**Exercise:** Give the listing again, word for word.

━━━ Exercise data ━━━

Calculations on the H-transfer step from adsorbed CH$_2$CHCCH$_2$ to the Rh(111) surface, CH$_2$CHCCH$_2$* → CH$_2$CCHCH* + H* with r²SCAN+rVV10//rev-vdW-DF2 (remark: the same calculation in rev-vdW-DF2 missed its lab check; the slab's lower magnetic state isn't used) yield an activation energy from the adsorbed reactant of 0.38 eV.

1. α-LiBi, pressurized to 4 GPa: PBEsol (remark: doubtful) electronic density of states near the Fermi level (within about 0.2 eV) 0.297 states/eV per atom
2. Mg3PAs (space group Pmm2): LDA bulk modulus 53 GPa
3. tetragonal NbTaB2 (space group P4/mmm): PBE elastic Debye temperature θD 574.9 K
4. monoclinic Ge5HfN8 (space group Pm): r2SCAN calculated Eg (direct) 1.962 eV
5. rhombohedral IrCo (space group R-3m), uniaxially strained by +1.6% along [11-20]: LDA (remark: not the ground state) magnetic moment 0.70 μB/atom
6. monoclinic Cu4In3AlO8 (space group P2/m), pressurized to 2 GPa: WC (remark: doubtful) hole effective mass (harmonic mean over directions) 1.465 m_0
7. rhombohedral Cu5MnF8 (space group R-3m): PBE+U lattice parameter along the a axis 6.268 angstrom, lattice parameter c 16.48 angstrom
8. tetragonal BaAuTeF (space group P4/nmm): PBE+D3(BJ) calculated Eg (direct) 0.735 eV
9. rhombohedral scandium aluminate (space group R32), R32 atomic arrangement with 88% mixed pairs: MACE-MPA-0 (machine-learned potential) VRH shear modulus G 90.78 GPa, Hill Young's modulus EH 235.8 GPa, C11 354.0 GPa, C12 158.1 GPa, C13 104.3 GPa, C33 324.3 GPa [experimental value: ScAlO3 (perovskite, Pnma): shear modulus = 140 GPa (isotropic aggregate value)]
10. trigonal La2YScO6 (space group P3m1): PBE lattice parameter along the a axis 3.769 angstrom, lattice parameter c 11.93 angstrom, calculated density 5.744 g/cm3, average nearest-neighbor distance ⟨dNN⟩ 2.264 angstrom
11. trigonal ZrSnSSe3 (space group P3m1), (0001) plane strained biaxially by +1.2%: HSE06@PBE calculated E_gap 1.34 eV
12. orthorhombic AuCuSn8 (space group C222), uniaxially strained by -1% along [010]: SevenNet-0 (machine-learned potential) total energy per atom referenced to zero strain 0.208 meV atom⁻¹, uniaxial tensile stress (negative in compression) -0.250 GPa
13. monoclinic TiMoN (space group P21/c): r2SCAN electronic density of states near the Fermi level (within about 0.4 eV) 0.617 states/eV per atom
14. Li3AlAs2Mo2O14 (space group P-1): r2SCAN formation energy -2.15 eV per atom
15. monoclinic In2SeS (space group Pm), (001) plane strained biaxially by -2.4%: PBE+D3(BJ) atomic volume 26.9 Å³/atom
16. hexagonal HfZrN2 (space group P-6m2), P-6m2 atomic arrangement with 50% mixed pairs: PET-OMAD-S (machine-learned potential) atomic volume 11.5 Å³/atom
17. rhombohedral MnTi2SnO6 (space group R3): CHGNet 0.3.0 (machine-learned potential) bulk modulus 113 GPa
18. orthorhombic Pt3Hg3Ga2 (space group Pmm2): PET-OMat-S (machine-learned potential) (remark: doubtful: it relaxed to a cell whose proportions differ from the given one's by over 8%; without LO-TO splitting) maximum zone-center phonon frequency (no LO-TO splitting) 253 cm^-1
19. CsCl-type CsBr (space group Pm-3m), +2.4% biaxial strain in the (110) plane, other dimensions held: LDA lowest zone-center optical phonon frequency (negative if imaginary) 66.89 cm^-1
20. trigonal Ga2AlAs3 (space group P3m1), (10-10) plane strained biaxially by -0.8%: GFN1-xTB (tight binding) total energy per atom referenced to zero strain 1.024 meV atom⁻¹, mean biaxial stress (tension positive) -0.902 GPa
21. rhombohedral Ti2NP (space group R-3m): PET-OMat-S (machine-learned potential) lowest zone-center optical phonon frequency (negative if imaginary) 209.8 cm^-1
22. tetragonal aluminum tantalate (space group P-4m2): GW (G0W0 from LDA) calculated Eg (direct) 4.926 eV
23. orthorhombic Ge2N2O (space group Cmc21), (001) plane strained biaxially by +1.6%: HSE06@PBE calculated E_gap 4.11 eV
24. orthorhombic Ti2V2Si3Hf (space group Pmmm): PET-OMat-S (machine-learned potential) atomic volume 14.9 Å³/atom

Calculated properties

Cu2ZnSnS2Te2 in Fmm2 by N12 → average volume per atom 24 Å3/atom
Sr2Ir in Fm-3m by OFR2 → average volume per atom 31 Å3/atom
LaMn2Ge2N in Cmmm, biaxially strained by -2% in the (001) plane by PBEsol → average volume per atom 14 Å3/atom
Cu2CrS4 in I-42m by rVV10 → average volume per atom 20 Å3/atom
Nb2CrFe in Fm-3m by HSE06 → average volume per atom 14 Å3/atom
VGa in Cmmm by LAK → average volume per atom 14 Å3/atom
Ta6NiPt3 in Amm2, biaxially strained by +0.75% in the (100) plane by HSE06 → average volume per atom 17 Å3/atom
NaIn2GaI4 in P2/m, -0.75% uniaxial strain parallel to [001] by r2SCAN → average volume per atom 39 Å3/atom
germanium carbide in R-3m, biaxially strained by +3% in the (10-10) plane by PBEsol → average volume per atom 13 Å3/atom
ZrIr2Ga in I4/mmm by LDA → average volume per atom 15 Å3/atom
MgCu2SiTe4 in I-42m by optB88-vdW → average volume per atom 29 Å3/atom
RuGe2 in C2/m, -1% uniaxial strain parallel to [100] by r2SCAN+rVV10 → average volume per atom 15 Å3/atom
Formula; Symmetry; Theory; Remark; Highest-frequency Γ mode without LO–TO splitting [cm⁻¹]
ordered MgS0.5Se0.5; P6_3mc, no. 186; SevenNet-l3i5 (machine-learned potential); without LO-TO splitting; 368
BAlN2; Pmn2_1, no. 31; GGA-PBEsol; without LO-TO splitting; 993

DFT results

tetragonal La2Ni4P3 (I-4m2), (100) surface plane, 3.9 Å film; HSE06 (remark: doubtful: it includes the strain energy of another functional's geometry); γ_surf 1.55 J/m²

━━━

**Answer to this exercise:**
Calculations on the H-transfer step from adsorbed CH$_2$CHCCH$_2$ to the Rh(111) surface, CH$_2$CHCCH$_2$* → CH$_2$CCHCH* + H* with r²SCAN+rVV10//rev-vdW-DF2 (remark: the same calculation in rev-vdW-DF2 missed its lab check; the slab's lower magnetic state isn't used) yield an activation energy from the adsorbed reactant of 0.38 eV.

1. α-LiBi, pressurized to 4 GPa: PBEsol (remark: doubtful) electronic density of states near the Fermi level (within about 0.2 eV) 0.297 states/eV per atom
2. Mg3PAs (space group Pmm2): LDA bulk modulus 53 GPa
3. tetragonal NbTaB2 (space group P4/mmm): PBE elastic Debye temperature θD 574.9 K
4. monoclinic Ge5HfN8 (space group Pm): r2SCAN calculated Eg (direct) 1.962 eV
5. rhombohedral IrCo (space group R-3m), uniaxially strained by +1.6% along [11-20]: LDA (remark: not the ground state) magnetic moment 0.70 μB/atom
6. monoclinic Cu4In3AlO8 (space group P2/m), pressurized to 2 GPa: WC (remark: doubtful) hole effective mass (harmonic mean over directions) 1.465 m_0
7. rhombohedral Cu5MnF8 (space group R-3m): PBE+U lattice parameter along the a axis 6.268 angstrom, lattice parameter c 16.48 angstrom
8. tetragonal BaAuTeF (space group P4/nmm): PBE+D3(BJ) calculated Eg (direct) 0.735 eV
9. rhombohedral scandium aluminate (space group R32), R32 atomic arrangement with 88% mixed pairs: MACE-MPA-0 (machine-learned potential) VRH shear modulus G 90.78 GPa, Hill Young's modulus EH 235.8 GPa, C11 354.0 GPa, C12 158.1 GPa, C13 104.3 GPa, C33 324.3 GPa [experimental value: ScAlO3 (perovskite, Pnma): shear modulus = 140 GPa (isotropic aggregate value)]
10. trigonal La2YScO6 (space group P3m1): PBE lattice parameter along the a axis 3.769 angstrom, lattice parameter c 11.93 angstrom, calculated density 5.744 g/cm3, average nearest-neighbor distance ⟨dNN⟩ 2.264 angstrom
11. trigonal ZrSnSSe3 (space group P3m1), (0001) plane strained biaxially by +1.2%: HSE06@PBE calculated E_gap 1.34 eV
12. orthorhombic AuCuSn8 (space group C222), uniaxially strained by -1% along [010]: SevenNet-0 (machine-learned potential) total energy per atom referenced to zero strain 0.208 meV atom⁻¹, uniaxial tensile stress (negative in compression) -0.250 GPa
13. monoclinic TiMoN (space group P21/c): r2SCAN electronic density of states near the Fermi level (within about 0.4 eV) 0.617 states/eV per atom
14. Li3AlAs2Mo2O14 (space group P-1): r2SCAN formation energy -2.15 eV per atom
15. monoclinic In2SeS (space group Pm), (001) plane strained biaxially by -2.4%: PBE+D3(BJ) atomic volume 26.9 Å³/atom
16. hexagonal HfZrN2 (space group P-6m2), P-6m2 atomic arrangement with 50% mixed pairs: PET-OMAD-S (machine-learned potential) atomic volume 11.5 Å³/atom
17. rhombohedral MnTi2SnO6 (space group R3): CHGNet 0.3.0 (machine-learned potential) bulk modulus 113 GPa
18. orthorhombic Pt3Hg3Ga2 (space group Pmm2): PET-OMat-S (machine-learned potential) (remark: doubtful: it relaxed to a cell whose proportions differ from the given one's by over 8%; without LO-TO splitting) maximum zone-center phonon frequency (no LO-TO splitting) 253 cm^-1
19. CsCl-type CsBr (space group Pm-3m), +2.4% biaxial strain in the (110) plane, other dimensions held: LDA lowest zone-center optical phonon frequency (negative if imaginary) 66.89 cm^-1
20. trigonal Ga2AlAs3 (space group P3m1), (10-10) plane strained biaxially by -0.8%: GFN1-xTB (tight binding) total energy per atom referenced to zero strain 1.024 meV atom⁻¹, mean biaxial stress (tension positive) -0.902 GPa
21. rhombohedral Ti2NP (space group R-3m): PET-OMat-S (machine-learned potential) lowest zone-center optical phonon frequency (negative if imaginary) 209.8 cm^-1
22. tetragonal aluminum tantalate (space group P-4m2): GW (G0W0 from LDA) calculated Eg (direct) 4.926 eV
23. orthorhombic Ge2N2O (space group Cmc21), (001) plane strained biaxially by +1.6%: HSE06@PBE calculated E_gap 4.11 eV
24. orthorhombic Ti2V2Si3Hf (space group Pmmm): PET-OMat-S (machine-learned potential) atomic volume 14.9 Å³/atom

Calculated properties

Cu2ZnSnS2Te2 in Fmm2 by N12 → average volume per atom 24 Å3/atom
Sr2Ir in Fm-3m by OFR2 → average volume per atom 31 Å3/atom
LaMn2Ge2N in Cmmm, biaxially strained by -2% in the (001) plane by PBEsol → average volume per atom 14 Å3/atom
Cu2CrS4 in I-42m by rVV10 → average volume per atom 20 Å3/atom
Nb2CrFe in Fm-3m by HSE06 → average volume per atom 14 Å3/atom
VGa in Cmmm by LAK → average volume per atom 14 Å3/atom
Ta6NiPt3 in Amm2, biaxially strained by +0.75% in the (100) plane by HSE06 → average volume per atom 17 Å3/atom
NaIn2GaI4 in P2/m, -0.75% uniaxial strain parallel to [001] by r2SCAN → average volume per atom 39 Å3/atom
germanium carbide in R-3m, biaxially strained by +3% in the (10-10) plane by PBEsol → average volume per atom 13 Å3/atom
ZrIr2Ga in I4/mmm by LDA → average volume per atom 15 Å3/atom
MgCu2SiTe4 in I-42m by optB88-vdW → average volume per atom 29 Å3/atom
RuGe2 in C2/m, -1% uniaxial strain parallel to [100] by r2SCAN+rVV10 → average volume per atom 15 Å3/atom
Formula; Symmetry; Theory; Remark; Highest-frequency Γ mode without LO–TO splitting [cm⁻¹]
ordered MgS0.5Se0.5; P6_3mc, no. 186; SevenNet-l3i5 (machine-learned potential); without LO-TO splitting; 368
BAlN2; Pmn2_1, no. 31; GGA-PBEsol; without LO-TO splitting; 993

DFT results

tetragonal La2Ni4P3 (I-4m2), (100) surface plane, 3.9 Å film; HSE06 (remark: doubtful: it includes the strain energy of another functional's geometry); γ_surf 1.55 J/m²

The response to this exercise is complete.